* _Work item_:
Restate word for word the lines of the records below, starting at the line that contains "RbK(IO3)2 (space group" and ending at the line that contains "Ir2AlGe2 (space group", with both of those lines included and nothing else.

* _Records provided_:
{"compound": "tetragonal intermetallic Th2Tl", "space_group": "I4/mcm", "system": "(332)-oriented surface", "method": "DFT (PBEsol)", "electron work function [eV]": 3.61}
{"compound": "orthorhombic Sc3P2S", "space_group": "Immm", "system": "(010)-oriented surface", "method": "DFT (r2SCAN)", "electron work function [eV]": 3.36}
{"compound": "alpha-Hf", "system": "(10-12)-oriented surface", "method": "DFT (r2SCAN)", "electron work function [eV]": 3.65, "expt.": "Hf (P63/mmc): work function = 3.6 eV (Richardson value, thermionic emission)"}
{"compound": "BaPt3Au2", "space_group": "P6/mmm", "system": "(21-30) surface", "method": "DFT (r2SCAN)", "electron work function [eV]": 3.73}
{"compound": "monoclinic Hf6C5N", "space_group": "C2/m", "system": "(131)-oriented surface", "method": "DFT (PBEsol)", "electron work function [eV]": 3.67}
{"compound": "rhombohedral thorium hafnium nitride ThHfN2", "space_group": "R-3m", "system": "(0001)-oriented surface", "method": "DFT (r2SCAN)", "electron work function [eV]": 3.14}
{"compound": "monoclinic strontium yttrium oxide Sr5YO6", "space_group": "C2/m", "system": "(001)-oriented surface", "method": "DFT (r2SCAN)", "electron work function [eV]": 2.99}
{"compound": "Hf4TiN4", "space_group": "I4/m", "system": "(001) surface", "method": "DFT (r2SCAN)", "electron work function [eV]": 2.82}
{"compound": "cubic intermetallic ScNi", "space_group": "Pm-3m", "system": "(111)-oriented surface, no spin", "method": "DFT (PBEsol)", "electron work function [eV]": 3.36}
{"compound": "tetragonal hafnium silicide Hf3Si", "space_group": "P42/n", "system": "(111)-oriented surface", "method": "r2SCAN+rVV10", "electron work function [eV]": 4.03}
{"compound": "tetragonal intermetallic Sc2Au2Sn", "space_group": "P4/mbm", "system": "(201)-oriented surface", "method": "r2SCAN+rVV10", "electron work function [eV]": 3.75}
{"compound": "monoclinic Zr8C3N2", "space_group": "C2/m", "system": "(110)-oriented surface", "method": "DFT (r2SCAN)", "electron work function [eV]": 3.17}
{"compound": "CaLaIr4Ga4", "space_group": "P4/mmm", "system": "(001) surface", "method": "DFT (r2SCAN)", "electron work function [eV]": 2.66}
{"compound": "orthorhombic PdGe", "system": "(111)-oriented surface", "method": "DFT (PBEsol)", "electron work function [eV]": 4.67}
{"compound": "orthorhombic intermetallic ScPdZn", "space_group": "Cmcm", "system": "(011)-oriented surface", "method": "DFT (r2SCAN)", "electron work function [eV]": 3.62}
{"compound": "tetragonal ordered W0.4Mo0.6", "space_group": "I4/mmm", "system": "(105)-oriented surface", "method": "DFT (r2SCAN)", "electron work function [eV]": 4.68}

==

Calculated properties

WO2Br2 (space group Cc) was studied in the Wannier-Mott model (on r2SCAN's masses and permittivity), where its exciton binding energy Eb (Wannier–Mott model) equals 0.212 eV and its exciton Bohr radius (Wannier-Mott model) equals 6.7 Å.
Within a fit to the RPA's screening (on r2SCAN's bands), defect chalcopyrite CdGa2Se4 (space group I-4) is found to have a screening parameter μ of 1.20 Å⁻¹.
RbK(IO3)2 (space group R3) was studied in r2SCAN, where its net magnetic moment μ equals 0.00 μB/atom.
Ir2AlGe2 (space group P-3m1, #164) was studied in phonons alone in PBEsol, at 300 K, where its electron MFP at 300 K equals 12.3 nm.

* _Solution_:
RbK(IO3)2 (space group R3) was studied in r2SCAN, where its net magnetic moment μ equals 0.00 μB/atom.
Ir2AlGe2 (space group P-3m1, #164) was studied in phonons alone in PBEsol, at 300 K, where its electron MFP at 300 K equals 12.3 nm.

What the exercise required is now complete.